**Task statement**
The word "length" occurs in some lines of the data. Return each such line.

**Collected data entries**
============

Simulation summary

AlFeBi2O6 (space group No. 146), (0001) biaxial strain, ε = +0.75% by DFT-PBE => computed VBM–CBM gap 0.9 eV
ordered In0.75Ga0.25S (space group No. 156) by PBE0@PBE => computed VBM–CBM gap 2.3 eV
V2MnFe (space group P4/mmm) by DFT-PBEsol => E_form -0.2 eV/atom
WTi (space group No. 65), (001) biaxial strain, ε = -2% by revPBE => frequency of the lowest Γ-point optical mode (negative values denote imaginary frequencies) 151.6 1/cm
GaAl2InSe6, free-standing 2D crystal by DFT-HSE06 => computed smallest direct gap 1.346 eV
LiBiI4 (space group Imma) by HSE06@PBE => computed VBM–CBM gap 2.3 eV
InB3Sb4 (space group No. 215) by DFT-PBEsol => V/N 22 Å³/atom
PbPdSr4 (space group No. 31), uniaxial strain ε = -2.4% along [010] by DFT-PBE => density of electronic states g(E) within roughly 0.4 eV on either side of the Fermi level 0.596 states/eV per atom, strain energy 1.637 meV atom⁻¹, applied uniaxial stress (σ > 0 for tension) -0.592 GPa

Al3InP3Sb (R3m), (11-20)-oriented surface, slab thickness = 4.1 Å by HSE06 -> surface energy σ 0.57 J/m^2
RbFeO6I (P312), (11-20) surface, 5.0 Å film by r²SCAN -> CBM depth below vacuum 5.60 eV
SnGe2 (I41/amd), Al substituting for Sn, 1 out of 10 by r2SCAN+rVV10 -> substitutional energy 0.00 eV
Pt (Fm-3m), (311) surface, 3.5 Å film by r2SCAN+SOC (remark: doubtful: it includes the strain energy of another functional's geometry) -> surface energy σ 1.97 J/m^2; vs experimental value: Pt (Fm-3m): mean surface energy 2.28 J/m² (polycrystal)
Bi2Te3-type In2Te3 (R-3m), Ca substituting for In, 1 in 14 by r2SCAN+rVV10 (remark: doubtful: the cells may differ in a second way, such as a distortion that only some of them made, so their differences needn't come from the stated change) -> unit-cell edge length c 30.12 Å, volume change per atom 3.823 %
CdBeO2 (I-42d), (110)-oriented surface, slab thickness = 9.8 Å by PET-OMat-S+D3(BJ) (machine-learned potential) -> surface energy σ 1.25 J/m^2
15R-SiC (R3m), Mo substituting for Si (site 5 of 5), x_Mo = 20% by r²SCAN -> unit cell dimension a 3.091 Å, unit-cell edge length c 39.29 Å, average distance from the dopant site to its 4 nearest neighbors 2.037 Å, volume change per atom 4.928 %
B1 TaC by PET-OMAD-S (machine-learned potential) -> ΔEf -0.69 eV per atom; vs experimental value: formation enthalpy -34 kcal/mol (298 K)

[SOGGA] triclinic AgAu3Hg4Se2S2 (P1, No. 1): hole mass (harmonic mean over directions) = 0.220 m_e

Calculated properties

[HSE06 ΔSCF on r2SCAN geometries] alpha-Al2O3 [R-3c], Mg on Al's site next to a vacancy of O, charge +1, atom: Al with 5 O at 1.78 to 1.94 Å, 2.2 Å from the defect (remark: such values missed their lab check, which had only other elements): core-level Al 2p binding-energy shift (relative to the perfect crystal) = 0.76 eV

============

**Solution to the exercise**
Bi2Te3-type In2Te3 (R-3m), Ca substituting for In, 1 in 14 by r2SCAN+rVV10 (remark: doubtful: the cells may differ in a second way, such as a distortion that only some of them made, so their differences needn't come from the stated change) -> unit-cell edge length c 30.12 Å, volume change per atom 3.823 %
15R-SiC (R3m), Mo substituting for Si (site 5 of 5), x_Mo = 20% by r²SCAN -> unit cell dimension a 3.091 Å, unit-cell edge length c 39.29 Å, average distance from the dopant site to its 4 nearest neighbors 2.037 Å, volume change per atom 4.928 %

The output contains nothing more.